Work request:
Take every line from the listing below that includes "substituting" and copy it.

### Given data

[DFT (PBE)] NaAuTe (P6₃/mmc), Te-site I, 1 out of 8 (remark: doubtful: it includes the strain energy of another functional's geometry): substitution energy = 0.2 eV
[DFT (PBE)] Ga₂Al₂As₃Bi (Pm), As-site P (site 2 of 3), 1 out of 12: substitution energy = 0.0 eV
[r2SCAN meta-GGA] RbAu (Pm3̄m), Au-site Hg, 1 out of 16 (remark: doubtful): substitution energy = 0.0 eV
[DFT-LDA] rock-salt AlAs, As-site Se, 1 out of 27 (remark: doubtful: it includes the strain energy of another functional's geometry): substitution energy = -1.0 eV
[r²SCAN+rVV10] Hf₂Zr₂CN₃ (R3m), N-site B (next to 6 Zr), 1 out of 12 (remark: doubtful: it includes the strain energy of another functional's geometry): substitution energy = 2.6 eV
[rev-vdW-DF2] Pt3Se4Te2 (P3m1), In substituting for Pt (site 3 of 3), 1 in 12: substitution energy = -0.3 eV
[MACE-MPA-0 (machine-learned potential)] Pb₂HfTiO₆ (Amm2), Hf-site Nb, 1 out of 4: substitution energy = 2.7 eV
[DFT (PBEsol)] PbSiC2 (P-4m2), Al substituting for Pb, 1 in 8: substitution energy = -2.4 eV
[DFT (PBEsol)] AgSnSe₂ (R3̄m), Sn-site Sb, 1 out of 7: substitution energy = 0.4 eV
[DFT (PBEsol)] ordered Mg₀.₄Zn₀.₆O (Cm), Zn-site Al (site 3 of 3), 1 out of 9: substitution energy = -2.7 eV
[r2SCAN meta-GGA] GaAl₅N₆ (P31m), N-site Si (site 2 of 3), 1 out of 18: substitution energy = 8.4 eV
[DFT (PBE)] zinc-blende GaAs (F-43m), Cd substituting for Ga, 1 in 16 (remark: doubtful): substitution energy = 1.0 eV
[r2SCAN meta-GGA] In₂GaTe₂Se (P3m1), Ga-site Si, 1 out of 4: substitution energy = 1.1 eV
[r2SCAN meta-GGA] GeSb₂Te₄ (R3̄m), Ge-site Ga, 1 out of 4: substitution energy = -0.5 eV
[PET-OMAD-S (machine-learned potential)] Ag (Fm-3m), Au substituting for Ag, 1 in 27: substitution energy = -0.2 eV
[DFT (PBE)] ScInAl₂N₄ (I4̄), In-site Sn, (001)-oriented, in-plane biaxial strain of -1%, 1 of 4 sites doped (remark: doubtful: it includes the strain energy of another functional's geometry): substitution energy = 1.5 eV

######

Solution to this task:
[rev-vdW-DF2] Pt3Se4Te2 (P3m1), In substituting for Pt (site 3 of 3), 1 in 12: substitution energy = -0.3 eV
[DFT (PBEsol)] PbSiC2 (P-4m2), Al substituting for Pb, 1 in 8: substitution energy = -2.4 eV
[DFT (PBE)] zinc-blende GaAs (F-43m), Cd substituting for Ga, 1 in 16 (remark: doubtful): substitution energy = 1.0 eV
[PET-OMAD-S (machine-learned potential)] Ag (Fm-3m), Au substituting for Ag, 1 in 27: substitution energy = -0.2 eV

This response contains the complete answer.